**PROBLEM STATEMENT**
Which lines in the records below contain the word "method"? Copy each one.

*** Block opens ***

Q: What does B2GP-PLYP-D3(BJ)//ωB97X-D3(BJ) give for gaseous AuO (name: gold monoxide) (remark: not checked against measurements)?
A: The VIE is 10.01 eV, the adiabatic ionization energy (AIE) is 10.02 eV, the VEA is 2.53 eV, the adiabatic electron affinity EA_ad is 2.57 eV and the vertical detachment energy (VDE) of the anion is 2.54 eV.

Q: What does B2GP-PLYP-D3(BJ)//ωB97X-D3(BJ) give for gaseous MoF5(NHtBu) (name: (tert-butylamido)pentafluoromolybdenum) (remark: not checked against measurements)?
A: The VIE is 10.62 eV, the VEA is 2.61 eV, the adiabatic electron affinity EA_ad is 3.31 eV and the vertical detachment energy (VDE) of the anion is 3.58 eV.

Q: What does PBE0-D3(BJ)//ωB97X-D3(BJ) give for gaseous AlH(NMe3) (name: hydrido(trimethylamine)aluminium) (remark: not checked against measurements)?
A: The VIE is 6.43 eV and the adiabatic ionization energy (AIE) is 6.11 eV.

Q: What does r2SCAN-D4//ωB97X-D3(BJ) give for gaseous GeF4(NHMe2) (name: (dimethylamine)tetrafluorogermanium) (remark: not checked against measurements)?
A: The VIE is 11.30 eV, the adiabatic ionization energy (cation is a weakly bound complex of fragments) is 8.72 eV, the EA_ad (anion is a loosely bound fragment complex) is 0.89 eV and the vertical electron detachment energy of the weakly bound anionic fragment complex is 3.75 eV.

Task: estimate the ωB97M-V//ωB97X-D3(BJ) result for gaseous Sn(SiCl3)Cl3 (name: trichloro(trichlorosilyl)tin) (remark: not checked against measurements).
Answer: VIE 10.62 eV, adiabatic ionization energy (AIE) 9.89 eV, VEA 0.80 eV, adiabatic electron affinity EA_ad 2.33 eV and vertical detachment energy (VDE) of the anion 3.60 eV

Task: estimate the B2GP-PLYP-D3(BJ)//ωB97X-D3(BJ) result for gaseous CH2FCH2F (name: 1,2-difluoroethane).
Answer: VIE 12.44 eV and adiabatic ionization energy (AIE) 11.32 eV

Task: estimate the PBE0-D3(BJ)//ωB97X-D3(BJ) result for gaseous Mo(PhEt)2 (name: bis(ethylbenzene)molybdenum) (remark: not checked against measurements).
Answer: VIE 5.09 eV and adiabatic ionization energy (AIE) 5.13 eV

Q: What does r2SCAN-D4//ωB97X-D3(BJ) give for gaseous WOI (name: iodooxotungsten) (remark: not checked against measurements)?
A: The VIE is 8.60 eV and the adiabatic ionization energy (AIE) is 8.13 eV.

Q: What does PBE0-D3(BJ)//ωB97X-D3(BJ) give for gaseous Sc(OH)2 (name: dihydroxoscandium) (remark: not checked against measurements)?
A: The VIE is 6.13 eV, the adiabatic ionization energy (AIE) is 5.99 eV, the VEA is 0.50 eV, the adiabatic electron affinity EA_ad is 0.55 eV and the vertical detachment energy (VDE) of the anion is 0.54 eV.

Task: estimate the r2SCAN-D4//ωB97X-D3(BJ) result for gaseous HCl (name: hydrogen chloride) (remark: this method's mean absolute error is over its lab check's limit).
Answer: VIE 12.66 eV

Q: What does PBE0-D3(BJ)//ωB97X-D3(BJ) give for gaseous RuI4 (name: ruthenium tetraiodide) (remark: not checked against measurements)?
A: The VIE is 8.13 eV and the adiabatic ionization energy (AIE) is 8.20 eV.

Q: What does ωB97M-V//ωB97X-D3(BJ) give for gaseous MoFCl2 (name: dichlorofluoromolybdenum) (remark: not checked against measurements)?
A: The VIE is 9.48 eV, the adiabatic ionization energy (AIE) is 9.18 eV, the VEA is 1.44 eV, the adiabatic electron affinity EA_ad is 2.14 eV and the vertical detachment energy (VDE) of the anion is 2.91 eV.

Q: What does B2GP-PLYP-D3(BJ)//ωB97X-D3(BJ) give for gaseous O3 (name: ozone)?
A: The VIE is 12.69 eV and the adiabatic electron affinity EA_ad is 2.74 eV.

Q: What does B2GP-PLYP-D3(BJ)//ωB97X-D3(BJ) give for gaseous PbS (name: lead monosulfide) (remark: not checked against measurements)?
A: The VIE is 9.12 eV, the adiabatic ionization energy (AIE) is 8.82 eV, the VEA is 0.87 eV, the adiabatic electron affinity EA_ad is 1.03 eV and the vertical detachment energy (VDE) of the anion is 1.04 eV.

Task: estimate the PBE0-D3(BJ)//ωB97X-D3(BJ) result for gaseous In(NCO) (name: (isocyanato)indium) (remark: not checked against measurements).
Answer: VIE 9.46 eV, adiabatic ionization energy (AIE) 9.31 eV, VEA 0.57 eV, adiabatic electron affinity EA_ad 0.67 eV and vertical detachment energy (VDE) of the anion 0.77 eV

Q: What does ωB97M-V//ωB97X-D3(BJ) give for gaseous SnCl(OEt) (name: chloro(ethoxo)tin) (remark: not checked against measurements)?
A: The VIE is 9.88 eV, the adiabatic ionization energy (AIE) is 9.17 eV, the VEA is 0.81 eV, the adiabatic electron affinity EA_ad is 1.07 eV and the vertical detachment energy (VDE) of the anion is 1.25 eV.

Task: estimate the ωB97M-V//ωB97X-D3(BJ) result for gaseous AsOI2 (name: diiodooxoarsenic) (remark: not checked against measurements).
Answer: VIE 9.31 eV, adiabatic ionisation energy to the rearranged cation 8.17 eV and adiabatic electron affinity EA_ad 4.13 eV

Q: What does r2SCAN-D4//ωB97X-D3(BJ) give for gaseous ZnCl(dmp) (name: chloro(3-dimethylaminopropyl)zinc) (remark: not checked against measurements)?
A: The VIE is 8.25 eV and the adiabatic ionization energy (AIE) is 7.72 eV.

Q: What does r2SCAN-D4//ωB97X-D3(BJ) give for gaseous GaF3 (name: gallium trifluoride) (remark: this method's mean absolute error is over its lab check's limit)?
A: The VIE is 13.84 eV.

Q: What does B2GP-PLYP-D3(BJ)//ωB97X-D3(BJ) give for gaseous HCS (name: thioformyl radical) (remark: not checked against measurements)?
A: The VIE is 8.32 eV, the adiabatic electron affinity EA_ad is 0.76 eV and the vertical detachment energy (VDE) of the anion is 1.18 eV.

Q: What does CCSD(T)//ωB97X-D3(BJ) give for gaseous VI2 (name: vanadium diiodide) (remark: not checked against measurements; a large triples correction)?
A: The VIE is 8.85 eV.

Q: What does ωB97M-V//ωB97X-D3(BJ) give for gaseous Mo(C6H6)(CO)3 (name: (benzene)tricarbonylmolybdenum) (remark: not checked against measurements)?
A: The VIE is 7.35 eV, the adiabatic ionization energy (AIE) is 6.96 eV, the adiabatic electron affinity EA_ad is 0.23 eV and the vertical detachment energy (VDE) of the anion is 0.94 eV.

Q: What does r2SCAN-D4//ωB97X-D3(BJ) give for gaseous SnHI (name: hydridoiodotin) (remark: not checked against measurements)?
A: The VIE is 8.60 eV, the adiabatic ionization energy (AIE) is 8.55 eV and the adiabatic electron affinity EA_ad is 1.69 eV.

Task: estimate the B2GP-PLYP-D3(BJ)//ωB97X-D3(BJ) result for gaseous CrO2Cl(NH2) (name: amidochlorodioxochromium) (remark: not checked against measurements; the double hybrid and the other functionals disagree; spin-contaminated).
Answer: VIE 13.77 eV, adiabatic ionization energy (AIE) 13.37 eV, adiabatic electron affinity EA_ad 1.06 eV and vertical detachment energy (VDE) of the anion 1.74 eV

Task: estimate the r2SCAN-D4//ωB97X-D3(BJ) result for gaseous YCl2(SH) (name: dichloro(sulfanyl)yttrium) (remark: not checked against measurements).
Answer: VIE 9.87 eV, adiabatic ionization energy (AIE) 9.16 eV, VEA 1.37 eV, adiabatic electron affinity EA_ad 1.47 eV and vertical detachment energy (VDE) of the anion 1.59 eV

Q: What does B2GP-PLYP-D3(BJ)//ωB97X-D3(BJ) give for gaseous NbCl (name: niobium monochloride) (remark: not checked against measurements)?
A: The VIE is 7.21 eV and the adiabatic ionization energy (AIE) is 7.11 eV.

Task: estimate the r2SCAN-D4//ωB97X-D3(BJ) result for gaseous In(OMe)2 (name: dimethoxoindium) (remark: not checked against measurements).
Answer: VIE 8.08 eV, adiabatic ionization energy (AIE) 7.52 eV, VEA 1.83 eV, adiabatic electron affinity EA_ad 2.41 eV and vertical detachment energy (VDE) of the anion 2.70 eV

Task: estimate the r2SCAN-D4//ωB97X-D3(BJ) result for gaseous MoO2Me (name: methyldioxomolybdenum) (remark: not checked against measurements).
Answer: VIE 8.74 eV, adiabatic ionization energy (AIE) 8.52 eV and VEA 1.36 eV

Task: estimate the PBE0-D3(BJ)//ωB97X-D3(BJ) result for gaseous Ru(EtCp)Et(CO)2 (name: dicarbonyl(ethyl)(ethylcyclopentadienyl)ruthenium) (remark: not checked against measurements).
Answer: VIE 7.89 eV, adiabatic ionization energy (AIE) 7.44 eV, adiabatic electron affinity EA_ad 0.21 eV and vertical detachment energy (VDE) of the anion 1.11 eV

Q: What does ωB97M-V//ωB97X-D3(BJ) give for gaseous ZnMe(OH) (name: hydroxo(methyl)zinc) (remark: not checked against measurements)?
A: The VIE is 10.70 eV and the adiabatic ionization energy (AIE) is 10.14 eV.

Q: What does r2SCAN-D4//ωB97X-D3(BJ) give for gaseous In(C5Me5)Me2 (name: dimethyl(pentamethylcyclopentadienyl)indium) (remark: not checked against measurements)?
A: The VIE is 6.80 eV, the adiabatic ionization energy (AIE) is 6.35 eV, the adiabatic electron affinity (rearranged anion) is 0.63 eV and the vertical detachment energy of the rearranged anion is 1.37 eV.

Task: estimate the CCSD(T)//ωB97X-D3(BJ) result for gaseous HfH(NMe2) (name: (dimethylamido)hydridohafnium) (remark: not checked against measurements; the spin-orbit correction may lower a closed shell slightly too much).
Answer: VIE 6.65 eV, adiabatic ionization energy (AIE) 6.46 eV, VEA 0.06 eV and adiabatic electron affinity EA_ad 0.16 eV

*** Block closes ***

**ANSWER SPACE**
Task: estimate the r2SCAN-D4//ωB97X-D3(BJ) result for gaseous HCl (name: hydrogen chloride) (remark: this method's mean absolute error is over its lab check's limit).
Q: What does r2SCAN-D4//ωB97X-D3(BJ) give for gaseous GaF3 (name: gallium trifluoride) (remark: this method's mean absolute error is over its lab check's limit)?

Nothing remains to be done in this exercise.